### EXERCISE
Beginning with the line below that contains "With r2SCAN+D3(BJ), we" and ending with the line that contains "Calculations on a neutral sulfur", copy every line exactly. Copy nothing else.

### SUPPLIED MATERIAL
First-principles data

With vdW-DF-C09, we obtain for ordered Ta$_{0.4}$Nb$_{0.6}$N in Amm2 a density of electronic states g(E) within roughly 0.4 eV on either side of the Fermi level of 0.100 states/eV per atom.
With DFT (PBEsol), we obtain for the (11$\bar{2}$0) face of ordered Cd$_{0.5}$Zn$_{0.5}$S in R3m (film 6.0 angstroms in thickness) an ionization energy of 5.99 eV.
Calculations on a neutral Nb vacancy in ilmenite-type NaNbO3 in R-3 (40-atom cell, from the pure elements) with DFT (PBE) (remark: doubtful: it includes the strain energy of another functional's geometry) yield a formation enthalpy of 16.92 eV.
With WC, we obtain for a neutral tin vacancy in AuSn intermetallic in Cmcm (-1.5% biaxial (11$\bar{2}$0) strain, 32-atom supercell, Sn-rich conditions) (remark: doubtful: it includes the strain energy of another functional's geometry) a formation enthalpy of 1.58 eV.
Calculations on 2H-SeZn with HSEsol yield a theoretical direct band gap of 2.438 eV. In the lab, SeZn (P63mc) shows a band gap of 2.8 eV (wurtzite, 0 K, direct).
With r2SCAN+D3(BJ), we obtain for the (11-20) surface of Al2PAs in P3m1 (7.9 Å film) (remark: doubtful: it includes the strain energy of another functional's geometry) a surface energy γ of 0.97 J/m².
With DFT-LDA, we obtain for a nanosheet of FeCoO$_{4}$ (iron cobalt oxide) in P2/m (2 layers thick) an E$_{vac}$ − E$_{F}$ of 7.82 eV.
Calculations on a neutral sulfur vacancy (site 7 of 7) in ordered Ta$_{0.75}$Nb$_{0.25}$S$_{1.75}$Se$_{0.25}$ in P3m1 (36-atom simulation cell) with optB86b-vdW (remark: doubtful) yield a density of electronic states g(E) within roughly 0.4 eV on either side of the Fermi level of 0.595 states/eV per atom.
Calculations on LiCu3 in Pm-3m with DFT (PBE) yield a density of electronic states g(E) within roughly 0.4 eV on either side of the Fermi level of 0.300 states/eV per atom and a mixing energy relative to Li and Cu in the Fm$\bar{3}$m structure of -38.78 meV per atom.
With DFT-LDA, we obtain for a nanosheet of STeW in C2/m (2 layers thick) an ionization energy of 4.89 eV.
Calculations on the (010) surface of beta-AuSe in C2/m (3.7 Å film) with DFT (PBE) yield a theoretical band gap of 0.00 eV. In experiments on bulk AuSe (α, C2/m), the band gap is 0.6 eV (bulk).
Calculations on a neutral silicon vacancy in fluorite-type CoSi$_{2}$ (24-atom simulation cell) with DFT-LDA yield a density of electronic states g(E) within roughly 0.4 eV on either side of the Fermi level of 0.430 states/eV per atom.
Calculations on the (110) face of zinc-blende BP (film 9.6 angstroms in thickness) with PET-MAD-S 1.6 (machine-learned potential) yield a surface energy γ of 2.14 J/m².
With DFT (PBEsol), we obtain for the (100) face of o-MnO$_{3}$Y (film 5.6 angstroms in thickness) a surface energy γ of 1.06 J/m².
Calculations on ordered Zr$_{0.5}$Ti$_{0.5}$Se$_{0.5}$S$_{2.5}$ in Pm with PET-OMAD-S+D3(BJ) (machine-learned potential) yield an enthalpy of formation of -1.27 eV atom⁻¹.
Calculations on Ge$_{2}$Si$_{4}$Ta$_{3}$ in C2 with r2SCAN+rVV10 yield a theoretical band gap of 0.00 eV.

### ANSWER BELOW
With r2SCAN+D3(BJ), we obtain for the (11-20) surface of Al2PAs in P3m1 (7.9 Å film) (remark: doubtful: it includes the strain energy of another functional's geometry) a surface energy γ of 0.97 J/m².
With DFT-LDA, we obtain for a nanosheet of FeCoO$_{4}$ (iron cobalt oxide) in P2/m (2 layers thick) an E$_{vac}$ − E$_{F}$ of 7.82 eV.
Calculations on a neutral sulfur vacancy (site 7 of 7) in ordered Ta$_{0.75}$Nb$_{0.25}$S$_{1.75}$Se$_{0.25}$ in P3m1 (36-atom simulation cell) with optB86b-vdW (remark: doubtful) yield a density of electronic states g(E) within roughly 0.4 eV on either side of the Fermi level of 0.595 states/eV per atom.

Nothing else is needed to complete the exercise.